* **Aim of the exercise**
Pull out every line from the listing that has the word "fragment".
•••••
DFT results

ωB97M-V//ωB97X-D3(BJ) predicts that the gas-phase dissociation TiCl(OMe)⁺ → TiCl + OCH3⁺ (rearranged) (remark: not checked against measurements) has a dissociation energy at 0 K of 4.77 eV.
ωB97M-V//ωB97X-D3(BJ) predicts that cleavage of free CdBr$_{2}$⁺ into CdBr and Br with the charge retained on the Br fragment (remark: not checked against measurements) has a dissociation energy at 0 K of 4.68 eV.
ωB97M-V//ωB97X-D3(BJ) gives the gas-phase dissociation InMe(OtBu)⁺ → In(OtBu)⁺ + CH3 (remark: not checked against measurements) a dissociation energy at 0 K of 2.53 eV.
ωB97M-V//ωB97X-D3(BJ) predicts that cleavage of free RuO$_{3}$⁺ into RuO$_{2}$ and O with the charge retained on the O fragment (remark: not checked against measurements; unsure, as CCSD(T) disagrees; the double hybrid and the other functionals disagree) has a dissociation energy at 0 K of 6.54 eV.
ωB97M-V//ωB97X-D3(BJ) predicts that the gas-phase dissociation [(AlI3)2]⁻ (rearranged) → AlI3⁻ + AlI3 (remark: not checked against measurements) has a dissociation energy at 0 K of 1.50 eV.
ωB97M-V//ωB97X-D3(BJ) gives loss of F⁻ from gaseous CF$_{3}$Br⁻ to give CF$_{2}$Br (remark: not checked against measurements) a dissociation energy at 0 K of 2.70 eV.
ωB97M-V//ωB97X-D3(BJ) gives loss of F⁻ from gaseous NbFCl$_{2}$⁻ to give NbCl$_{2}$ (remark: not checked against measurements) a dissociation energy at 0 K of 4.26 eV.
ωB97M-V//ωB97X-D3(BJ) gives removal of one neutral fluorine atom from gaseous IrFCl⁻ to leave IrCl⁻ (remark: not checked against measurements; a ground state's spin is unsure) a dissociation energy at 0 K of 5.64 eV.
ωB97M-V//ωB97X-D3(BJ) gives the gas-phase dissociation SiBr(OMe)3⁺ → SiBr(OMe)2 + OCH3⁺ (rearranged) (remark: not checked against measurements) a dissociation energy at 0 K of 2.55 eV.
ωB97M-V//ωB97X-D3(BJ) gives the gas-phase dissociation HfCpBr2⁺ → HfCpBr⁺ + Br (remark: not checked against measurements) a dissociation energy at 0 K of 4.29 eV.
ωB97M-V//ωB97X-D3(BJ) predicts that the gas-phase dissociation Rh(Me-amd)(C2H4)2⁺ → Rh(C2H4)2⁺ + Me-amd (Me-amd: N,N'-dimethylacetamidinato) (remark: not checked against measurements; a ground state's spin is unsure) has a dissociation energy at 0 K of 3.49 eV.
ωB97M-V//ωB97X-D3(BJ) gives the gas-phase dissociation HfCl3(NHtBu)⁺ → HfCl2(NHtBu) + Cl⁺ (remark: not checked against measurements) a dissociation energy at 0 K of 9.55 eV.
ωB97M-V//ωB97X-D3(BJ) predicts that the gas-phase dissociation AlMe2(OSiMe3)⁺ → AlMe(OSiMe3)⁺ (rearranged) + CH3 (remark: not checked against measurements) has a dissociation energy at 0 K of 0.71 eV.
ωB97M-V//ωB97X-D3(BJ) predicts that loss of Br⁻ from gaseous TeO$_{2}$Br$_{2}$⁻ to give TeO$_{2}$Br (remark: not checked against measurements) has a dissociation energy at 0 K of 2.14 eV.
ωB97M-V//ωB97X-D3(BJ) predicts that removal of one neutral hydrogen atom from gaseous MnH$_{2}$⁻ to leave MnH⁻ (remark: not checked against measurements) has a dissociation energy at 0 K of 2.68 eV.
ωB97M-V//ωB97X-D3(BJ) predicts that the gas-phase dissociation ScMe3⁺ → ScMe2⁺ + CH3 (remark: not checked against measurements) has a dissociation energy at 0 K of 0.77 eV.
ωB97M-V//ωB97X-D3(BJ) gives gas-phase cleavage of the parent ion TiCl$_{3}$(NC$_{4}$H$_{8}$)⁺ into the fragment ion TiCl$_{2}$(NC$_{4}$H$_{8}$)⁺ and atomic Cl (ligand: pyrrolidino) (remark: not checked against measurements; the ion is at best metastable) a dissociation energy at 0 K of 3.12 eV.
•••••
* **Answer to the exercise**
ωB97M-V//ωB97X-D3(BJ) predicts that cleavage of free CdBr$_{2}$⁺ into CdBr and Br with the charge retained on the Br fragment (remark: not checked against measurements) has a dissociation energy at 0 K of 4.68 eV.
ωB97M-V//ωB97X-D3(BJ) predicts that cleavage of free RuO$_{3}$⁺ into RuO$_{2}$ and O with the charge retained on the O fragment (remark: not checked against measurements; unsure, as CCSD(T) disagrees; the double hybrid and the other functionals disagree) has a dissociation energy at 0 K of 6.54 eV.
ωB97M-V//ωB97X-D3(BJ) gives gas-phase cleavage of the parent ion TiCl$_{3}$(NC$_{4}$H$_{8}$)⁺ into the fragment ion TiCl$_{2}$(NC$_{4}$H$_{8}$)⁺ and atomic Cl (ligand: pyrrolidino) (remark: not checked against measurements; the ion is at best metastable) a dissociation energy at 0 K of 3.12 eV.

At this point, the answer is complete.